▶ **AIM OF THE EXERCISE**
Write out again, exactly, the lines below starting at the one with "Ba3Ca3Ti2O10 in Pnma." and ending at the one with "Q: What does ML-DFT-r2SCAN give for rhombohedral".

Dataset entries
Estimates, from a fitted model

Columns: ML-estimated energy gap [electron volts]; ML-estimated shear modulus [gigapascals]; ML-estimated zero-frequency dielectric constant
Cd0.99Zn0.01In2S4: 2.3, 24, 12.5
Ho0.98Gd0.02N: 1.8, 130, 49.5
LuTmO3: 5.9, 80, 17.8
Fm-3m Zr0.8Y0.2O1.91: 5.0, 90, 27.3
CdSb2S4: 1.8, 14, 36.0
K2CsGaP2: 1.6, 11, 11.0
Zn0.06In1.94O3: 3.5, 63, 11.6
Cr3WO7: 2.0, 110, 16.1
Cs2NdCu1.9Co0.1S4: 1.7, 19, 11.3
Cs2Sb2PdSe6: 1.2, 9, 15.8
Ga1.25Sb0.75Te0.76Se2.24: 1.3, 16, 20.9
Ag6PO5Cl: 2.2, 15, 10.1
Rb3HgF5: 5.0, 10, 7.4
ordered Al0.25Ga0.75P: 2.3, 53, 10.7
Ca3Co2Cl2O5: 1.8, 39, 10.9
Cmce Br0.94Te0.06: 1.8, 4.3, 5.7
P-1 ClIn(IO3)4: 3.8, 16, 12.0
Li1.9Na0.1O13Ti6: 3.5, 54, 22.8
Na0.75Li0.25Si2Sb3: 0.9, 16, 16.8
BaAg2S0.3Te1.7: 1.3, 15, 14.9
Fm-3m K0.16Rb1.84AgBiBr6: 2.1, 8, 12.8
PSb: 0.8, 28, 34.1
KLi2AlO3: 6.0, 38, 8.6
EuCr2Te4: 0.43, 24, 16.5
Cu0.2Ag2.8AsS3: 2.0, 8, 20.1
Rh0.9In0.1I3: 1.2, 10, 7.7
Si3Fe2O8: 3.7, 51, 7.6
Rb2Ge3Mo3O16: 3.3, 29, 10.8
Ga1.83Fe0.17O3: 3.9, 78, 13.0
CsFe2Si0.2Bi0.8O5: 2.1, 33, 17.7
Zr0.76Na0.24S3: 1.9, 17, 10.0
KYO2: 6.1, 55, 11.9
Q: What does ML-r²SCAN+rVV10 give for triclinic N24H30Dy2O18P6 in P-1?
A: The ΔE(VB1–VB2) is 0.10 eV.

Q: What does ML-r²SCAN+rVV10 give for tetragonal Cs2PbI2Br4 in I4/mmm?
A: The ΔE(VB1–VB2) is 0.01 eV.

Task: estimate the ML-DFT-r2SCAN result for orthorhombic Ba3Ca3Ti2O10 in Pnma.
Answer: ΔE(VB1–VB2) 0.00 eV

Q: What does ML-DFT-r2SCAN give for CdLaGa3OSe6 in P21?
A: The ΔE(VB1–VB2) is 0.01 eV.

Q: What does ML-r²SCAN+rVV10 give for ZrH6MgN2O10Re2 in P-1?
A: The ΔE(VB1–VB2) is 0.01 eV.

Task: estimate the ML-DFT-r2SCAN result for CsCa2NSe in P4/mmm.
Answer: ΔE(VB1–VB2) 0.00 eV

Task: estimate the ML-DFT-r2SCAN result for Sm7O5(SeO3)4Cl3 in P-1.
Answer: ΔE(VB1–VB2) 0.01 eV

Task: estimate the ML-DFT-r2SCAN result for monoclinic Ra2WO3F4 in Cc.
Answer: ΔE(VB1–VB2) 0.01 eV

Q: What does ML-DFT-r2SCAN give for rhombohedral KTaSiWO8 in R3?
A: The ΔE(VB1–VB2) is 0.01 eV.

Q: What does ML-DFT-r2SCAN give for DySc(CO3)2 in P-1?
A: The ΔE(VB1–VB2) is 0.29 eV.

Q: What does ML-DFT-r2SCAN give for Sr3Y2Si3O12 in Ia-3d?
A: The ΔE(VB1–VB2) is 0.00 eV.

Q: What does ML-r²SCAN+rVV10 give for monoclinic Be6ZnHgO8 in Cm?
A: The ΔE(VB1–VB2) is 0.27 eV.

Q: What does ML-DFT-r2SCAN give for Ca2NbN3 in C2/c?
A: The ΔE(VB1–VB2) is 0.15 eV.

Task: estimate the ML-r²SCAN+rVV10 result for Na3Br2Cl in R3m.
Answer: ΔE(VB1–VB2) 0.00 eV

Q: What does ML-r²SCAN+rVV10 give for Sr3AsBr3 in Pm-3m?
A: The ΔE(VB1–VB2) is 0.01 eV.

Task: estimate the ML-r²SCAN+rVV10 result for orthorhombic K3NaBr4 in Cmmm.
Answer: ΔE(VB1–VB2) 0.00 eV

Q: What does ML-DFT-r2SCAN give for orthorhombic Sm2SiO4Te in Pbcm?
A: The ΔE(VB1–VB2) is 0.00 eV.

Q: What does ML-r²SCAN+rVV10 give for orthorhombic Rb2CaBr4 in Pbam?
A: The ΔE(VB1–VB2) is 0.00 eV.

Q: What does ML-r²SCAN+rVV10 give for monoclinic B2H8Cl5Hg2N in P21/c?
A: The ΔE(VB1–VB2) is 0.00 eV.

Q: What does ML-r²SCAN+rVV10 give for rhombohedral LaIrBr4 in R-3m?
A: The ΔE(VB1–VB2) is 0.04 eV.

Task: estimate the ML-DFT-r2SCAN result for Ca2LaScCoRhO8 in Cmc21.
Answer: ΔE(VB1–VB2) 0.00 eV

Q: What does ML-r²SCAN+rVV10 give for tetragonal (PCl4)(PF6) in P4/n?
A: The ΔE(VB1–VB2) is 0.00 eV.

Task: estimate the ML-r²SCAN+rVV10 result for ScAg3Cl6 in R-3.
Answer: ΔE(VB1–VB2) 0.00 eV

Task: estimate the ML-DFT-r2SCAN result for orthorhombic Ba3Zr2O7 in Cmcm.
Answer: ΔE(VB1–VB2) 0.00 eV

# A fitted model's guesses for materials that may not exist

With ML-r2SCAN meta-GGA, we obtain for a (0 0 1)-oriented Br3Re2AgHg surface (P4/mmm) an adsorption energy E_ads of H at the r2SCAN level of 0.60 eV.
With ML-RPBE, we obtain for a (1 1 -1)-oriented ordered Ti0.5Zr0.5O2 surface (P2/c) an OOH adsorption energy (RPBE) of 4.41 eV.
With ML-RPBE, we obtain for the (101) surface of Mg2MnNbN4 (P2/m) a HCOO adsorption energy (RPBE) of -1.45 eV.
Calculations on a (1 1 1)-oriented ScSn3 surface (Pm-3m) with ML-r2SCAN meta-GGA yield an adsorption energy of OH calculated with the r²SCAN functional of -0.89 eV.
With an ML model of the study of adsorption in HSE06 (starting from r2SCAN's structures), we obtain for the (001) surface of NiCo4Ga5 (P4/mmm) an adsorption energy E_ads of CO calculated with the HSE06 hybrid functional of -1.55 eV.
Calculations on a (1 0 0)-oriented zinc iron oxide surface (Fd-3m) with ML-r2SCAN meta-GGA yield an adsorption energy E_ads of Cl at the r2SCAN level of -0.32 eV.
Calculations on a (0 0 1)-oriented Hf2ZrLa surface (Cmcm) with ML-RPBE yield a H adsorption energy (RPBE) of -0.89 eV.
With ML-r2SCAN meta-GGA, we obtain for a (0 1 0)-oriented ThTi6N2 surface (C2/m) an adsorption energy of OH calculated with the r²SCAN functional of -2.86 eV.
With ML-RPBE, we obtain for a (1 3 1)-oriented Sr7Ca3InCu4Ag surface (Cmmm) a H adsorption energy (RPBE) of -0.54 eV.
Calculations on a (1 0 0)-oriented cubic quadruple perovskite CdMn7O12 surface with ML-r2SCAN meta-GGA yield an adsorption energy E_ads of F at the r2SCAN level of -0.39 eV.
Calculations on a (0 0 1)-oriented Sc3Re2AsHg surface (P4/mmm) with ML-r2SCAN meta-GGA yield an adsorption energy E_ads of H at the r2SCAN level of -0.10 eV.
With an ML model of the study of adsorption in HSE06 (starting from r2SCAN's structures), we obtain for a (10-11)-oriented Hf2MgGa3 surface (R-3m) an E_ad of O using HSE06 of -1.99 eV.
With ML-r2SCAN meta-GGA, we obtain for the (112) surface of La2K3Bi3 (Pmmm) an adsorption energy E_ads of C at the r2SCAN level of 3.52 eV.
With an ML model of the study of adsorption in HSE06 (starting from r2SCAN's structures), we obtain for a (1 1 0)-oriented manganese aluminum surface (Pm-3m) an E_ad of Cl using HSE06 of -1.28 eV.
With ML-RPBE, we obtain for a (2 2 1)-oriented Rh3In surface (Pm-3m) a S adsorption energy (RPBE) of -1.72 eV.
With ML-RPBE, we obtain for a (1 1 0)-oriented gallium monoarsenide surface (F-43m) a Cl adsorption energy (RPBE) of -0.21 eV.
With ML-RPBE, we obtain for the (110) surface of Co4In3Te (Im-3m) a S adsorption energy (RPBE) of -1.37 eV.
Calculations on a (10-10)-oriented Mg5RuSn3 surface (P6_3/mcm) with ML-RPBE yield a CO adsorption energy (RPBE) of -0.82 eV.
Calculations on a (1 0 1)-oriented Sn3Cu4As4O2 surface (I4/mmm) with an ML model of the study of adsorption in HSE06 (starting from r2SCAN's structures) yield an E_ad of H using HSE06 of -0.51 eV.
With ML-RPBE, we obtain for a (0 0 1)-oriented C6H15NO4 surface (C2) a CO adsorption energy (RPBE) of -0.07 eV.
Calculations on a (10-14)-oriented SmIn(BO3)2 surface (R-3) with an ML model of the study of adsorption in HSE06+D4 (starting from r2SCAN's structures) yield a ΔE_ads of H (HSE06-D4) of 0.41 eV.
With ML-RPBE, we obtain for a (1 0 0)-oriented TiZn2Si surface (I4/mmm) a H adsorption energy (RPBE) of -0.18 eV.
Calculations on a (3 3 1)-oriented zinc metal surface (Fm-3m) with ML-RPBE yield an O adsorption energy (RPBE) of 0.56 eV.
Calculations on a (0 1 0)-oriented Y4Pt3Ga surface (Pmm2) with ML-r2SCAN meta-GGA yield an adsorption energy of OH calculated with the r²SCAN functional of -2.20 eV.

▶ **ANSWER TO THIS PROBLEM**
Task: estimate the ML-DFT-r2SCAN result for orthorhombic Ba3Ca3Ti2O10 in Pnma.
Answer: ΔE(VB1–VB2) 0.00 eV

Q: What does ML-DFT-r2SCAN give for CdLaGa3OSe6 in P21?
A: The ΔE(VB1–VB2) is 0.01 eV.

Q: What does ML-r²SCAN+rVV10 give for ZrH6MgN2O10Re2 in P-1?
A: The ΔE(VB1–VB2) is 0.01 eV.

Task: estimate the ML-DFT-r2SCAN result for CsCa2NSe in P4/mmm.
Answer: ΔE(VB1–VB2) 0.00 eV

Task: estimate the ML-DFT-r2SCAN result for Sm7O5(SeO3)4Cl3 in P-1.
Answer: ΔE(VB1–VB2) 0.01 eV

Task: estimate the ML-DFT-r2SCAN result for monoclinic Ra2WO3F4 in Cc.
Answer: ΔE(VB1–VB2) 0.01 eV

Q: What does ML-DFT-r2SCAN give for rhombohedral KTaSiWO8 in R3?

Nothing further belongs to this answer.